◆ TASK TO CARRY OUT:
Each entry needs to be reproduced exactly, with none left out.

◆ GIVEN DATA:
-=-=-=-=-

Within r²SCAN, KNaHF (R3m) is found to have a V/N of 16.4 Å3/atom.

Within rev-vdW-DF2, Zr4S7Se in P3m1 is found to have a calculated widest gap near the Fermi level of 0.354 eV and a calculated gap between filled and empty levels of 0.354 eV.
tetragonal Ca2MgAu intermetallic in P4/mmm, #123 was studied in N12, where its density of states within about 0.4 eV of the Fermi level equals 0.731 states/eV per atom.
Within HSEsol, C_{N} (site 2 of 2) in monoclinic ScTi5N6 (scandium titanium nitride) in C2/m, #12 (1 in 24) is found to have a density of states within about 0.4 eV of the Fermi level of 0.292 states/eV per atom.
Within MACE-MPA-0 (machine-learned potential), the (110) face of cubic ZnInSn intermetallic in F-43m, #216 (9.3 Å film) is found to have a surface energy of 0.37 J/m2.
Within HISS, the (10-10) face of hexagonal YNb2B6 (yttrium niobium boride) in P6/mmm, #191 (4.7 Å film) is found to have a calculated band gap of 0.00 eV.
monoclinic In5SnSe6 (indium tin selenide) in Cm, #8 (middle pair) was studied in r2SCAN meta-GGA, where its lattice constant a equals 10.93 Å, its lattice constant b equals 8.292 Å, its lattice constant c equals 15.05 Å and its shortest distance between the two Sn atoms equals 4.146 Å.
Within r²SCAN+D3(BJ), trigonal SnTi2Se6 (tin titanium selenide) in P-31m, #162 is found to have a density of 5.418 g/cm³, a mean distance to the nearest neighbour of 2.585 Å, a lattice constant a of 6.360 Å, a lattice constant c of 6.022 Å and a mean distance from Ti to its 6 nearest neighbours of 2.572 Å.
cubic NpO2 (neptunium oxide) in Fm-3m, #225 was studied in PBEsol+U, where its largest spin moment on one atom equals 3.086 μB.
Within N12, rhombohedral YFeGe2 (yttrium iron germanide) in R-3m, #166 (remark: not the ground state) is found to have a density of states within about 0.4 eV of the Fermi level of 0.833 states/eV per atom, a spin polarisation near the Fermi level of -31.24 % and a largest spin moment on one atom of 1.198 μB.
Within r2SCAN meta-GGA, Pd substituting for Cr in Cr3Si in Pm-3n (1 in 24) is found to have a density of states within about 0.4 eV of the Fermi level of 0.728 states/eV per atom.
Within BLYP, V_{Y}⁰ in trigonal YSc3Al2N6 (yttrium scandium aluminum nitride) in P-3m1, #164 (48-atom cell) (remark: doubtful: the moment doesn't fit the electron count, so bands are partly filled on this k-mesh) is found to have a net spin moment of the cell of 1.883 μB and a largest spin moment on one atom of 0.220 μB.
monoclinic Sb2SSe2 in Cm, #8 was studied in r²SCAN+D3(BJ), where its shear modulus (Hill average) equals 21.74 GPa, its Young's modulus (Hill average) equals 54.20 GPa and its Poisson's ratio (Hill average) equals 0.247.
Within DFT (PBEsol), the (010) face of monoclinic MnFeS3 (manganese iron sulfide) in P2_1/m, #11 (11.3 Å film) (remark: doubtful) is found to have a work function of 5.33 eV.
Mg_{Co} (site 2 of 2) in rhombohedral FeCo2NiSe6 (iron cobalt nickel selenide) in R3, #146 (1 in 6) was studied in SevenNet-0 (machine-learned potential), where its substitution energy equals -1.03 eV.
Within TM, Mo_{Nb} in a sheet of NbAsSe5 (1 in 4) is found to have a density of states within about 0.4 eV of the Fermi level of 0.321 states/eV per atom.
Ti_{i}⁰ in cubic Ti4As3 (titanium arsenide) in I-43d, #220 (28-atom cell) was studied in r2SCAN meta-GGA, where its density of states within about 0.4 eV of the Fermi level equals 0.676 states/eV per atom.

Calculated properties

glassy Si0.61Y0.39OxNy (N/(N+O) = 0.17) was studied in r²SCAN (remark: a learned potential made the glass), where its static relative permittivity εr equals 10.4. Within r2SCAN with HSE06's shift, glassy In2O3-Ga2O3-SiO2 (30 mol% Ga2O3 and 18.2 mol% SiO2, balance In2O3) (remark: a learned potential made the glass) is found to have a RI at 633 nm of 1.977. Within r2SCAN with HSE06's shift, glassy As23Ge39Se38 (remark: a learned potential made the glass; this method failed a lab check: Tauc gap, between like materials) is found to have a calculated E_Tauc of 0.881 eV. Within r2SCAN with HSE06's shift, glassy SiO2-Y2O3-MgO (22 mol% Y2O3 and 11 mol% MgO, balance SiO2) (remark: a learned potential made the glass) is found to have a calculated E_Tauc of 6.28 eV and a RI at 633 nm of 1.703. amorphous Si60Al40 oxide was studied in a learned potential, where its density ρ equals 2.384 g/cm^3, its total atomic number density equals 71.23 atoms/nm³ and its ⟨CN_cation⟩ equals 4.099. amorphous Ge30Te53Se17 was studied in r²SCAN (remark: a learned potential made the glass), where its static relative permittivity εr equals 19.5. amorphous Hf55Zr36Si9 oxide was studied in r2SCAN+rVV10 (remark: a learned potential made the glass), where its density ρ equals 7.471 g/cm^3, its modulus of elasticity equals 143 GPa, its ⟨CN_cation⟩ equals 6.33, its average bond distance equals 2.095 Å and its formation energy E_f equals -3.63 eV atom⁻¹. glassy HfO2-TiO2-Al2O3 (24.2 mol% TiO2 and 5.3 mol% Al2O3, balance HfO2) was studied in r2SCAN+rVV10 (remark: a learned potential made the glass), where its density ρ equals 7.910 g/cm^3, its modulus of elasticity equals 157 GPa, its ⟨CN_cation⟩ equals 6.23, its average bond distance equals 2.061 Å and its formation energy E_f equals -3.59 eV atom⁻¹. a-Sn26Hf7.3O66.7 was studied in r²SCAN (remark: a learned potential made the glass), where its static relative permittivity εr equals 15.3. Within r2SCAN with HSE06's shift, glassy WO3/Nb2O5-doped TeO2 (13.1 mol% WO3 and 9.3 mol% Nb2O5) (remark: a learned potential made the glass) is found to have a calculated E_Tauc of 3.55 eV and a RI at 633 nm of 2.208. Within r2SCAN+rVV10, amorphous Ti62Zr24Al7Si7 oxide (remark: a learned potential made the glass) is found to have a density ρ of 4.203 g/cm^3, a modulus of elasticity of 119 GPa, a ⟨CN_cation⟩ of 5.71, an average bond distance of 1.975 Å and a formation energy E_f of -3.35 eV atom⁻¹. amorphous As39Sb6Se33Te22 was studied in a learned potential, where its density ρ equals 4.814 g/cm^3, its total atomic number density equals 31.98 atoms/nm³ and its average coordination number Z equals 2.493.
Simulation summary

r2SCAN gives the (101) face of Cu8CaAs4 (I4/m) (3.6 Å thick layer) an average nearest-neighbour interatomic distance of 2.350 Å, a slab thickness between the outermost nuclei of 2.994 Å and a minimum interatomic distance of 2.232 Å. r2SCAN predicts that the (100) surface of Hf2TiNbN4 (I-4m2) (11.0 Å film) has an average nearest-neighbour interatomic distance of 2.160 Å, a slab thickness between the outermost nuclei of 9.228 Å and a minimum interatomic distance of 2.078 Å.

-=-=-=-=-

◆ ANSWER TO THE EXERCISE:
Within r²SCAN, KNaHF (R3m) is found to have a V/N of 16.4 Å3/atom.

Within rev-vdW-DF2, Zr4S7Se in P3m1 is found to have a calculated widest gap near the Fermi level of 0.354 eV and a calculated gap between filled and empty levels of 0.354 eV.
tetragonal Ca2MgAu intermetallic in P4/mmm, #123 was studied in N12, where its density of states within about 0.4 eV of the Fermi level equals 0.731 states/eV per atom.
Within HSEsol, C_{N} (site 2 of 2) in monoclinic ScTi5N6 (scandium titanium nitride) in C2/m, #12 (1 in 24) is found to have a density of states within about 0.4 eV of the Fermi level of 0.292 states/eV per atom.
Within MACE-MPA-0 (machine-learned potential), the (110) face of cubic ZnInSn intermetallic in F-43m, #216 (9.3 Å film) is found to have a surface energy of 0.37 J/m2.
Within HISS, the (10-10) face of hexagonal YNb2B6 (yttrium niobium boride) in P6/mmm, #191 (4.7 Å film) is found to have a calculated band gap of 0.00 eV.
monoclinic In5SnSe6 (indium tin selenide) in Cm, #8 (middle pair) was studied in r2SCAN meta-GGA, where its lattice constant a equals 10.93 Å, its lattice constant b equals 8.292 Å, its lattice constant c equals 15.05 Å and its shortest distance between the two Sn atoms equals 4.146 Å.
Within r²SCAN+D3(BJ), trigonal SnTi2Se6 (tin titanium selenide) in P-31m, #162 is found to have a density of 5.418 g/cm³, a mean distance to the nearest neighbour of 2.585 Å, a lattice constant a of 6.360 Å, a lattice constant c of 6.022 Å and a mean distance from Ti to its 6 nearest neighbours of 2.572 Å.
cubic NpO2 (neptunium oxide) in Fm-3m, #225 was studied in PBEsol+U, where its largest spin moment on one atom equals 3.086 μB.
Within N12, rhombohedral YFeGe2 (yttrium iron germanide) in R-3m, #166 (remark: not the ground state) is found to have a density of states within about 0.4 eV of the Fermi level of 0.833 states/eV per atom, a spin polarisation near the Fermi level of -31.24 % and a largest spin moment on one atom of 1.198 μB.
Within r2SCAN meta-GGA, Pd substituting for Cr in Cr3Si in Pm-3n (1 in 24) is found to have a density of states within about 0.4 eV of the Fermi level of 0.728 states/eV per atom.
Within BLYP, V_{Y}⁰ in trigonal YSc3Al2N6 (yttrium scandium aluminum nitride) in P-3m1, #164 (48-atom cell) (remark: doubtful: the moment doesn't fit the electron count, so bands are partly filled on this k-mesh) is found to have a net spin moment of the cell of 1.883 μB and a largest spin moment on one atom of 0.220 μB.
monoclinic Sb2SSe2 in Cm, #8 was studied in r²SCAN+D3(BJ), where its shear modulus (Hill average) equals 21.74 GPa, its Young's modulus (Hill average) equals 54.20 GPa and its Poisson's ratio (Hill average) equals 0.247.
Within DFT (PBEsol), the (010) face of monoclinic MnFeS3 (manganese iron sulfide) in P2_1/m, #11 (11.3 Å film) (remark: doubtful) is found to have a work function of 5.33 eV.
Mg_{Co} (site 2 of 2) in rhombohedral FeCo2NiSe6 (iron cobalt nickel selenide) in R3, #146 (1 in 6) was studied in SevenNet-0 (machine-learned potential), where its substitution energy equals -1.03 eV.
Within TM, Mo_{Nb} in a sheet of NbAsSe5 (1 in 4) is found to have a density of states within about 0.4 eV of the Fermi level of 0.321 states/eV per atom.
Ti_{i}⁰ in cubic Ti4As3 (titanium arsenide) in I-43d, #220 (28-atom cell) was studied in r2SCAN meta-GGA, where its density of states within about 0.4 eV of the Fermi level equals 0.676 states/eV per atom.

Calculated properties

glassy Si0.61Y0.39OxNy (N/(N+O) = 0.17) was studied in r²SCAN (remark: a learned potential made the glass), where its static relative permittivity εr equals 10.4. Within r2SCAN with HSE06's shift, glassy In2O3-Ga2O3-SiO2 (30 mol% Ga2O3 and 18.2 mol% SiO2, balance In2O3) (remark: a learned potential made the glass) is found to have a RI at 633 nm of 1.977. Within r2SCAN with HSE06's shift, glassy As23Ge39Se38 (remark: a learned potential made the glass; this method failed a lab check: Tauc gap, between like materials) is found to have a calculated E_Tauc of 0.881 eV. Within r2SCAN with HSE06's shift, glassy SiO2-Y2O3-MgO (22 mol% Y2O3 and 11 mol% MgO, balance SiO2) (remark: a learned potential made the glass) is found to have a calculated E_Tauc of 6.28 eV and a RI at 633 nm of 1.703. amorphous Si60Al40 oxide was studied in a learned potential, where its density ρ equals 2.384 g/cm^3, its total atomic number density equals 71.23 atoms/nm³ and its ⟨CN_cation⟩ equals 4.099. amorphous Ge30Te53Se17 was studied in r²SCAN (remark: a learned potential made the glass), where its static relative permittivity εr equals 19.5. amorphous Hf55Zr36Si9 oxide was studied in r2SCAN+rVV10 (remark: a learned potential made the glass), where its density ρ equals 7.471 g/cm^3, its modulus of elasticity equals 143 GPa, its ⟨CN_cation⟩ equals 6.33, its average bond distance equals 2.095 Å and its formation energy E_f equals -3.63 eV atom⁻¹. glassy HfO2-TiO2-Al2O3 (24.2 mol% TiO2 and 5.3 mol% Al2O3, balance HfO2) was studied in r2SCAN+rVV10 (remark: a learned potential made the glass), where its density ρ equals 7.910 g/cm^3, its modulus of elasticity equals 157 GPa, its ⟨CN_cation⟩ equals 6.23, its average bond distance equals 2.061 Å and its formation energy E_f equals -3.59 eV atom⁻¹. a-Sn26Hf7.3O66.7 was studied in r²SCAN (remark: a learned potential made the glass), where its static relative permittivity εr equals 15.3. Within r2SCAN with HSE06's shift, glassy WO3/Nb2O5-doped TeO2 (13.1 mol% WO3 and 9.3 mol% Nb2O5) (remark: a learned potential made the glass) is found to have a calculated E_Tauc of 3.55 eV and a RI at 633 nm of 2.208. Within r2SCAN+rVV10, amorphous Ti62Zr24Al7Si7 oxide (remark: a learned potential made the glass) is found to have a density ρ of 4.203 g/cm^3, a modulus of elasticity of 119 GPa, a ⟨CN_cation⟩ of 5.71, an average bond distance of 1.975 Å and a formation energy E_f of -3.35 eV atom⁻¹. amorphous As39Sb6Se33Te22 was studied in a learned potential, where its density ρ equals 4.814 g/cm^3, its total atomic number density equals 31.98 atoms/nm³ and its average coordination number Z equals 2.493.
Simulation summary

r2SCAN gives the (101) face of Cu8CaAs4 (I4/m) (3.6 Å thick layer) an average nearest-neighbour interatomic distance of 2.350 Å, a slab thickness between the outermost nuclei of 2.994 Å and a minimum interatomic distance of 2.232 Å. r2SCAN predicts that the (100) surface of Hf2TiNbN4 (I-4m2) (11.0 Å film) has an average nearest-neighbour interatomic distance of 2.160 Å, a slab thickness between the outermost nuclei of 9.228 Å and a minimum interatomic distance of 2.078 Å.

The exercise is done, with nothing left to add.